● **Aim of the task**: In the material below, some lines carry "made". Copy each such line.

── Records shown ──

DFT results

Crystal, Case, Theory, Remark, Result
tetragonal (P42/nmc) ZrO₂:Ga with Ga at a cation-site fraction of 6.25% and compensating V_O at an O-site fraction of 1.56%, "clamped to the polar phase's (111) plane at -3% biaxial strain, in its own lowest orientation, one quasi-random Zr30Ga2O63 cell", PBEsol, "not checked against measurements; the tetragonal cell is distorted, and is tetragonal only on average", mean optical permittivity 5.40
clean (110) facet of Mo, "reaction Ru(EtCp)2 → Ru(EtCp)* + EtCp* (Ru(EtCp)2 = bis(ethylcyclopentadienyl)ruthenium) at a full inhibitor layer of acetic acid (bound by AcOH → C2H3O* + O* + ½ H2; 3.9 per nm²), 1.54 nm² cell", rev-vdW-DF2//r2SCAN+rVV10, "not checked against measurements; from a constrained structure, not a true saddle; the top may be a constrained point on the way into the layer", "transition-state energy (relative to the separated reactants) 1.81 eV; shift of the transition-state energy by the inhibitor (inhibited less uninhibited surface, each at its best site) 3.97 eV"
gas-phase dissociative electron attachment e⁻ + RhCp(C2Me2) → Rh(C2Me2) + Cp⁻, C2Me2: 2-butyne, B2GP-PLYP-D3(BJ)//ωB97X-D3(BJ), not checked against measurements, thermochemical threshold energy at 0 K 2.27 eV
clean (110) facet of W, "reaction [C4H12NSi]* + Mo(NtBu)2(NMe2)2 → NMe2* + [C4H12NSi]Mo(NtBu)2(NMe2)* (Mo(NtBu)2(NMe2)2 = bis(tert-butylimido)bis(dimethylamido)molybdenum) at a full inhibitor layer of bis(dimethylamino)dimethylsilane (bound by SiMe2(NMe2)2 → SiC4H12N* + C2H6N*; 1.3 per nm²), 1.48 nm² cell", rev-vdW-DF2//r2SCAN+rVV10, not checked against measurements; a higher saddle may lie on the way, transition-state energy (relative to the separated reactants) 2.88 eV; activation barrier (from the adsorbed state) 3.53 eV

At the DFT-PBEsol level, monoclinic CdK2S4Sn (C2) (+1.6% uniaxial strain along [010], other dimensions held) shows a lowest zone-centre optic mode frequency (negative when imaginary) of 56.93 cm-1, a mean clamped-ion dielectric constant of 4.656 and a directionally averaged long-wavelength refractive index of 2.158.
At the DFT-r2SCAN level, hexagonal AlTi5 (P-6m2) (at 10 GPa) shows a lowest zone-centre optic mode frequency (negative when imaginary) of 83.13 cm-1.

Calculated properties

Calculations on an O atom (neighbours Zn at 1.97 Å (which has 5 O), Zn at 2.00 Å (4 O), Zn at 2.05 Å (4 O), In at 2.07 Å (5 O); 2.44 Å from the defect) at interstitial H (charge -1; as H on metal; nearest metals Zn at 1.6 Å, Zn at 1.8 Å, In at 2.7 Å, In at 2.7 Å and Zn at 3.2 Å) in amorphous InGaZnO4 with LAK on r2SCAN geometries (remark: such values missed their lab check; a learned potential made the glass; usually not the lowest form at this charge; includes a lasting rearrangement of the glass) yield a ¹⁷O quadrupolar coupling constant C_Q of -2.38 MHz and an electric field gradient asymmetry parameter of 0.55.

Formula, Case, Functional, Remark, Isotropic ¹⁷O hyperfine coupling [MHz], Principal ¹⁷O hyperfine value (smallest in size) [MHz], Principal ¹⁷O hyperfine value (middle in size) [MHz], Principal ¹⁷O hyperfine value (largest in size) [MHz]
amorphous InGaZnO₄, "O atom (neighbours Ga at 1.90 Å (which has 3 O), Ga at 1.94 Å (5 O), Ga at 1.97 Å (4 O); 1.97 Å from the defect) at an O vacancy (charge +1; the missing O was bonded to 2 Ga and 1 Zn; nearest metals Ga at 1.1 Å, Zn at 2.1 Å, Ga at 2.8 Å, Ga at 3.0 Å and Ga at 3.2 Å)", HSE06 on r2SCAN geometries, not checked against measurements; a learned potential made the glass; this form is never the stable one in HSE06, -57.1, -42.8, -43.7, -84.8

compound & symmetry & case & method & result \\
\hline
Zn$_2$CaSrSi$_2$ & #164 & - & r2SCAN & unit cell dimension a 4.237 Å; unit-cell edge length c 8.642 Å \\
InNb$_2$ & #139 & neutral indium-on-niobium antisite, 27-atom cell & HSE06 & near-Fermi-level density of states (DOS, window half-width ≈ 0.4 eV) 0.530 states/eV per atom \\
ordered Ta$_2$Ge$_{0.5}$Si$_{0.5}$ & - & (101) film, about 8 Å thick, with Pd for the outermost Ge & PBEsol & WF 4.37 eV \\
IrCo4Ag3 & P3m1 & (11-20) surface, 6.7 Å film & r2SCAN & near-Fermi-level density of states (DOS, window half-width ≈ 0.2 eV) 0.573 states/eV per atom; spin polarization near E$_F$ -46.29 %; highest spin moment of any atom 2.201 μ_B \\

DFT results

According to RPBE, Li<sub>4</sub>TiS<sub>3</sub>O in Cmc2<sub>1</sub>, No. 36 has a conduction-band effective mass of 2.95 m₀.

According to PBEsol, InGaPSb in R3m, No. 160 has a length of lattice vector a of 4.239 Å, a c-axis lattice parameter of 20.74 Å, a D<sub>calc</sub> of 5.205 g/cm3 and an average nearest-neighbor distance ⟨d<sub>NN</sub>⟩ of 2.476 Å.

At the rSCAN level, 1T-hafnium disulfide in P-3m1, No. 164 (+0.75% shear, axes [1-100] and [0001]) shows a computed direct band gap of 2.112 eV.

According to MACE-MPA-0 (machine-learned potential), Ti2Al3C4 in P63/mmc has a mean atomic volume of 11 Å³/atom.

───

● **Solution to the exercise**:
Calculations on an O atom (neighbours Zn at 1.97 Å (which has 5 O), Zn at 2.00 Å (4 O), Zn at 2.05 Å (4 O), In at 2.07 Å (5 O); 2.44 Å from the defect) at interstitial H (charge -1; as H on metal; nearest metals Zn at 1.6 Å, Zn at 1.8 Å, In at 2.7 Å, In at 2.7 Å and Zn at 3.2 Å) in amorphous InGaZnO4 with LAK on r2SCAN geometries (remark: such values missed their lab check; a learned potential made the glass; usually not the lowest form at this charge; includes a lasting rearrangement of the glass) yield a ¹⁷O quadrupolar coupling constant C_Q of -2.38 MHz and an electric field gradient asymmetry parameter of 0.55.
amorphous InGaZnO₄, "O atom (neighbours Ga at 1.90 Å (which has 3 O), Ga at 1.94 Å (5 O), Ga at 1.97 Å (4 O); 1.97 Å from the defect) at an O vacancy (charge +1; the missing O was bonded to 2 Ga and 1 Zn; nearest metals Ga at 1.1 Å, Zn at 2.1 Å, Ga at 2.8 Å, Ga at 3.0 Å and Ga at 3.2 Å)", HSE06 on r2SCAN geometries, not checked against measurements; a learned potential made the glass; this form is never the stable one in HSE06, -57.1, -42.8, -43.7, -84.8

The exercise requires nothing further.